= Exercise =
The job is to find each line of the records below that includes the word "model" and copy it.

Collected data entries:
>>>>>

{"formula": "Hf0.44Y0.33Ti0.23O1.835 glass", "xc": "ML-r2SCAN+rVV10", "remark": "a learned potential made the glass", "ρ [g/cm3]": 6.92}
{"formula": "GaHf3N", "sg": "Cmcm", "case": "neutral vacant nitrogen site, N-rich conditions", "xc": "ML-r2SCAN meta-GGA", "E_f [eV]": 4.69}
{"formula": "Ge0.54Ti0.2Nb0.18Al0.08O2.05 glass", "xc": "ML-r2SCAN meta-GGA", "remark": "a learned potential made the glass", "static relative permittivity": 10.0}
{"formula": "(100) Al8Mn4Nd surface", "sg": "I4/mmm", "xc": "ML-r2SCAN meta-GGA", "work function Φ [eV]": 4.23}
{"formula": "As17Si83 glass", "xc": "ML-r2SCAN+D3", "remark": "a learned potential made the glass", "estimated E_g (without band tails) [eV]": 1.73}
{"formula": "(112) GaKTe2 surface", "sg": "P4/mbm", "case": "from the bulk band edges", "xc": "ML-HSE06 hybrid DFT", "E_vac − E_VBM [eV]": 5.05}
{"formula": "O5Sr3Zr", "sg": "P21", "xc": "ML-r2SCAN meta-GGA", "E_form [eV atom⁻¹]": -3.27}
{"formula": "In0.1875Al0.8125As0.5P0.5/AlAs, pseudomorphic on GaAs(001)", "xc": "ML-HSE06+SOC", "remark": "this method failed a lab check", "E_c(second layer) - E_c(first layer) [eV]": 0.06}
{"formula": "Ba3O2", "sg": "I41md", "xc": "ML-r2SCAN+rVV10", "Drude plasma frequency [eV]": 1.04}
{"formula": "BaFe13Pt3ScSn", "sg": "I4mm", "xc": "ML-r2SCAN meta-GGA", "Drude plasma frequency [eV]": 3.35}
{"formula": "Fe4AgAl3", "sg": "Pmmm", "case": "(110) surface", "xc": "ML-r2SCAN meta-GGA", "work function Φ [eV]": 4.44}
{"formula": "(001) AgCuMgSe2 surface", "sg": "Pnma", "xc": "ML-r2SCAN meta-GGA", "E_vac − E_VBM [eV]": 5.02}
{"formula": "Al0.58Mg0.35P0.07O1.395 glass", "xc": "ML-r2SCAN with HSE06's shift", "remark": "a learned potential made the glass; this method failed a lab check", "estimated Tauc gap energy E_T [eV]": 5.27}
{"formula": "(111) AgAsRb2S4 surface", "sg": "Fddd", "case": "from the bulk band edges", "xc": "ML-r2SCAN meta-GGA", "E_vac − E_VBM [eV]": 4.45}
{"formula": "Hf0.54Al0.24Zr0.22O1.88 glass", "xc": "ML-r2SCAN+rVV10", "remark": "a learned potential made the glass", "modulus of elasticity [GPa]": 150}
{"formula": "Ta2C contact to SiGe(100)", "xc": "ML-r2SCAN meta-GGA", "specific interface energy γ_i [J m⁻²]": 1.34}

compound, symmetry, functional, ħω_p [eV]
ZnPdNb, P63/mmc, ML-r2SCAN, 5.35
Bi2In6Ba, P4/mmm, ML-r2SCAN+rVV10, 4.96
Ca5NbAg4AsRh, P-6, ML-r2SCAN, 2.43
LaPtCuAs2, I-4m2, ML-r2SCAN, 3.83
compound, symmetry, theory, Fermi velocity v_F (rms) [×10⁵ m/s]
RhAg₅Y₆, Cmmm, ML-r²SCAN, 5.1
La2Cu3Ga, Fmmm, ML-r²SCAN, 3.7
InMg₅, Cmmm, ML-r²SCAN, 11
Mg5ZnAl2, I4/mmm, ML-r²SCAN, 11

crystal & method & remark & result \\
\hline
TaC(100)–1L-ZrSe2 interface & ML-r2SCAN+rVV10 with HSE06 band edges & this method failed a lab check & electron barrier height 0.2 eV \\
amorphous hafnium barium titanium oxide (Hf0.65Ba0.19Ti0.16O1.81) & ML-r2SCAN+rVV10 & a learned potential made the glass & Young's modulus of elasticity 106 GPa \\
Machine-learning estimates for materials that may not exist

* cubic potassium bromide (100) covered by rock-salt lithium fluoride (100): ML-r2SCAN+rVV10 (remark: this method failed a lab check) work of separation (WoS) 0.18 J/m^2
* hexagonal cobalt(0001) covered by rhombohedral RbDyO2(0001): ML-r2SCAN+rVV10 (remark: this method failed a lab check) work of separation (WoS) 0.50 J/m^2
* orthorhombic bismuth oxysulfide (110) covered by cubic silver chloride (100), lattice match 2: ML-r2SCAN+rVV10 (remark: this method failed a lab check) work of separation (WoS) 0.57 J/m^2
* monoclinic lithium orthotantalate (001) covered by cubic cobalt aluminate (100): ML-r2SCAN+rVV10 (remark: this method failed a lab check) work of separation (WoS) 1.75 J/m^2
* rhombohedral LaCuO2(01-12) covered by cubic zirconium dodecaboride (100), lattice match 2: ML-r2SCAN+rVV10 (remark: this method failed a lab check) work of separation (WoS) 1.79 J/m^2
* hexagonal Ti2GaC(0001) covered by tetragonal NbPd3(001): ML-r2SCAN+rVV10 (remark: this method failed a lab check) work of separation (WoS) 4.93 J/m^2
* tetragonal tin dioxide (100) covered by cubic titanium carbide (100), lattice match 2: ML-r2SCAN+rVV10 (remark: this method failed a lab check) work of separation (WoS) 1.34 J/m^2
* Pbca ZnSb(100) on F-43m AlSb(110): ML-r2SCAN+rVV10 (remark: this method failed a lab check) work of separation (WoS) 0.90 J/m^2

compound, symmetry, theory, elastic shear modulus [GPa]
In4RhGa8, P4/mmm, ML-r2SCAN meta-GGA, 13.4
Ti3V4Mo2, C2/m, ML-GGA-PBEsol, 46.8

LaNbF₇ (C2/m); ML-r²SCAN+rVV10; hole effective mass mh*: 24.9 m0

Task: estimate the ML-r2SCAN result for ZrMn6Cu2Sn4 (P6/mmm, hexagonal).
Answer: ω_p,min 2.58 eV

Q: What does ML-r2SCAN with HSE06 band edges give for interstitial Ge in CdGeO2 (I-42d, tetragonal) (remark: further charges may be stable)?
A: The (0/+1) CTL below the CBM is 0.45 eV.

Q: What does ML-r2SCAN give for CuAu4In (C2/m, monoclinic)?
A: The ε″ (interband, 0.5 eV) is 72.

Q: What does ML-r2SCAN+rVV10 give for KYCl4 (Pnna, orthorhombic)?
A: The highest zone-centre LO frequency is 315 cm-1.

Q: What does ML-r2SCAN+rVV10 give for P63/mmc Ta2GaC(0001) on P-3m1 SrMg2N2(0001), fit 2?
A: The d_min (film–substrate) is 2.11 Å.

Q: What does ML-r2SCAN give for BiIn(BO3)2 (R-3, rhombohedral)?
A: The density is 6.35 g/cm3.

Task: estimate the ML-r2SCAN result for La2Ni5Ge (Cm, monoclinic).
Answer: ε″ (interband, 0.5 eV) 73

Task: estimate the ML-r2SCAN result for RbH2AsO3 (Pna2_1, orthorhombic).
Answer: highest longitudinal piezoelectric constant e 0.17 C/m²

Task: estimate the ML-r2SCAN result for Ti3Zn2O (P4132).
Answer: energy of cohesion 4.43 eV per atom

Task: estimate the ML-r2SCAN result for CaAg3Al2 (P6/mmm, hexagonal).
Answer: ω_p,min 4.96 eV

Q: What does ML-r2SCAN+rVV10 give for AgSbTe (P-1, triclinic)?
A: The lateral contraction ratio ν is 0.330.

Q: What does ML-r2SCAN give for Ca2Rh5SnGe2 (P4/mbm, tetragonal)?
A: The lowest plasmon energy ħω_pl is 14.6 eV.

Q: What does ML-r2SCAN give for ZnAlPS (I4/mmm, tetragonal)?
A: The centre of the most intense infrared absorption band is 415 cm-1.

Task: estimate the ML-r2SCAN result for Er2Ni3PtP4 (P-4m2, tetragonal).
Answer: resistivity scaling figure of merit ρλ for the best axis 15.9 ×10⁻¹⁶ Ω m²

Q: What does ML-r2SCAN+rVV10 give for NiAl(110) on Mo2N(100) (anti-anatase structure)?
A: The interlayer distance at the interface is 2.19 Å.

Task: estimate the ML-r2SCAN result for DyPd4Si3 (P4/mmm, tetragonal).
Answer: ε″ (interband, 1.25 eV) 22.6

Q: What does ML-r2SCAN+rVV10 give for ZrMnPbF8 (Ima2, orthorhombic)?
A: The highest lattice vibrational frequency is 595 cm-1.

Q: What does ML-r2SCAN+rVV10 give for Rb2Cr2InSnSe7 (I-43m)?
A: The energy separation to the next valence band of the same spin is 0.128 eV.

Q: What does ML-r2SCAN+U give for CaScNpO6 (P312)?
A: The Weiss constant θ is 9 K.

Q: What does ML-r2SCAN give for Nb2Zn5 (P4/mbm, tetragonal)?
A: The v_m is 3.29 km/s.

Task: estimate the ML-r2SCAN result for Y2IrPt3In2 (P3m1, trigonal).
Answer: lowest plasmon energy ħω_pl 12.6 eV

Task: estimate the ML-r2SCAN result for Y3B3AsPd4Rh (Pnma).
Answer: smallest principal Drude plasma energy ħω_p 2.01 eV

Q: What does ML-r2SCAN give for Mg2MnH6 (Fm-3m, cubic)?
A: The Debye temperature from the mean phonon frequency is 1621 K.

Q: What does ML-r2SCAN give for Mg2In2Ga3 (Cmmm, orthorhombic)?
A: The density of states at the Fermi level with spin-orbit coupling is 0.371 per eV per atom.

Approximate values from a learned model for materials that may not exist (not calculations):

Within ML-r²SCAN+D4, Bi2PtSe2(101) surface (P1) is found to have a work function of 4.42 eV.
The point defect F_{O} in La2InRhO6 (P2_1/c) (at the defect's most favorable μ limit) was studied in ML-r²SCAN with HSE06 band edges (remark: further charges may be stable), where its formation energy with Fermi level in mid gap equals 1.46 eV.
Within an ML model of the study of a defect (r²SCAN+rVV10, against HSE06's band edges), Sm on the Pb site in Cs2PbO2 (P-1) (remark: further charges may be stable) is found to have a defect's formation energy in mid-gap, under the growth that favours it of 1.53 eV.
the lithium niobate-type LiNbO3(11−20)/Au(111) interface was studied in ML-r²SCAN+rVV10 (remark: this method failed a lab check), where its work of separation equals 0.59 J/m².
Ti3Rh5 in contact with InGaP2(001) was studied in ML-r²SCAN with HSE06 band edges (remark: this method failed a lab check), where its electron barrier equals 0.78 eV.
Within ML-DFT (r2SCAN), ZnHfWO6 (R3) is found to have an electronic permittivity of 5.01.
Within ML-HSE06 with spin–orbit coupling, In0.375Ga0.625As0.9375Sb0.0625/Zn0.5Cd0.5Se on GaAs(001) (remark: this method failed a lab check) is found to have a hole barrier from the first layer into the second of 1.01 eV.
Ca10As2S9 (Iba2) was studied in ML-hybrid DFT (HSE06), where its predicted band gap equals 1.47 eV.
Within ML-r²SCAN+rVV10, Co2FeAl(100) [Fm-3m] with a ThOSe(001) [P4/nmm] overlayer (remark: this method failed a lab check) is found to have a work of separation of 2.08 J/m².
Within ML-r²SCAN+rVV10, AcSc2P3 (P-3m1) is found to have a bulk modulus of 89 GPa.
monolayer MoSe2 on TiTe2 was studied in ML-r²SCAN+rVV10, where its unrelaxed work of separation equals 0.28 J/m².
Within ML-RPBE, Pd16Te7(111) surface (I-43m) is found to have an adsorption energy of CH3 by RPBE of 1.09 eV.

<<<<<

= Finished exercise =
Approximate values from a learned model for materials that may not exist (not calculations):
Within an ML model of the study of a defect (r²SCAN+rVV10, against HSE06's band edges), Sm on the Pb site in Cs2PbO2 (P-1) (remark: further charges may be stable) is found to have a defect's formation energy in mid-gap, under the growth that favours it of 1.53 eV.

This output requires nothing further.